[Task statement]
Your output must be a faithful copy of the listing underneath.
*** Opening of Exercise data ***
{"compound": "NaLi2CuBr4", "space_group": "I-42m", "method": "r2SCAN with spin–orbit coupling", "r2SCAN band gap with spin-orbit coupling [eV]": 2.70}
{"compound": "BaYAuS3", "space_group": "Cmcm", "method": "r2SCAN with spin–orbit coupling", "r2SCAN band gap with spin-orbit coupling [eV]": 1.93}
{"compound": "NaMgF3", "space_group": "Pm-3m", "method": "r2SCAN with spin–orbit coupling", "r2SCAN band gap with spin-orbit coupling [eV]": 7.06}
{"compound": "Na3OsN3", "space_group": "Cmcm", "method": "r2SCAN with spin–orbit coupling", "r2SCAN band gap with spin-orbit coupling [eV]": 2.26}
{"compound": "V2MoO8", "space_group": "C2/m", "method": "r2SCAN with spin–orbit coupling", "r2SCAN band gap with spin-orbit coupling [eV]": 0.11}
{"compound": "RbAgZrSe3", "space_group": "P2_1/m", "method": "r2SCAN with spin–orbit coupling", "r2SCAN band gap with spin-orbit coupling [eV]": 0.75}
{"compound": "Tl4HgBr6", "space_group": "P4/mnc", "method": "r2SCAN with spin–orbit coupling", "r2SCAN band gap with spin-orbit coupling [eV]": 1.94}
{"compound": "C8H16N4S2", "space_group": "C2/c", "method": "r2SCAN with spin–orbit coupling", "r2SCAN band gap with spin-orbit coupling [eV]": 1.70}
{"compound": "K2PbO3", "space_group": "Cmc21", "method": "r2SCAN with spin–orbit coupling", "r2SCAN band gap with spin-orbit coupling [eV]": 1.85}
{"compound": "C7H10S2", "space_group": "Fdd2", "method": "r2SCAN with spin–orbit coupling", "r2SCAN band gap with spin-orbit coupling [eV]": 3.73}
{"compound": "C14H8S4", "space_group": "Cc", "method": "r2SCAN with spin–orbit coupling", "r2SCAN band gap with spin-orbit coupling [eV]": 2.07}
{"compound": "NaBa2NpO6", "space_group": "Fm-3m", "method": "r2SCAN with spin–orbit coupling", "r2SCAN band gap with spin-orbit coupling [eV]": 1.00}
*** Close of Exercise data ***
[Exercise answer]
{"compound": "NaLi2CuBr4", "space_group": "I-42m", "method": "r2SCAN with spin–orbit coupling", "r2SCAN band gap with spin-orbit coupling [eV]": 2.70}
{"compound": "BaYAuS3", "space_group": "Cmcm", "method": "r2SCAN with spin–orbit coupling", "r2SCAN band gap with spin-orbit coupling [eV]": 1.93}
{"compound": "NaMgF3", "space_group": "Pm-3m", "method": "r2SCAN with spin–orbit coupling", "r2SCAN band gap with spin-orbit coupling [eV]": 7.06}
{"compound": "Na3OsN3", "space_group": "Cmcm", "method": "r2SCAN with spin–orbit coupling", "r2SCAN band gap with spin-orbit coupling [eV]": 2.26}
{"compound": "V2MoO8", "space_group": "C2/m", "method": "r2SCAN with spin–orbit coupling", "r2SCAN band gap with spin-orbit coupling [eV]": 0.11}
{"compound": "RbAgZrSe3", "space_group": "P2_1/m", "method": "r2SCAN with spin–orbit coupling", "r2SCAN band gap with spin-orbit coupling [eV]": 0.75}
{"compound": "Tl4HgBr6", "space_group": "P4/mnc", "method": "r2SCAN with spin–orbit coupling", "r2SCAN band gap with spin-orbit coupling [eV]": 1.94}
{"compound": "C8H16N4S2", "space_group": "C2/c", "method": "r2SCAN with spin–orbit coupling", "r2SCAN band gap with spin-orbit coupling [eV]": 1.70}
{"compound": "K2PbO3", "space_group": "Cmc21", "method": "r2SCAN with spin–orbit coupling", "r2SCAN band gap with spin-orbit coupling [eV]": 1.85}
{"compound": "C7H10S2", "space_group": "Fdd2", "method": "r2SCAN with spin–orbit coupling", "r2SCAN band gap with spin-orbit coupling [eV]": 3.73}
{"compound": "C14H8S4", "space_group": "Cc", "method": "r2SCAN with spin–orbit coupling", "r2SCAN band gap with spin-orbit coupling [eV]": 2.07}
{"compound": "NaBa2NpO6", "space_group": "Fm-3m", "method": "r2SCAN with spin–orbit coupling", "r2SCAN band gap with spin-orbit coupling [eV]": 1.00}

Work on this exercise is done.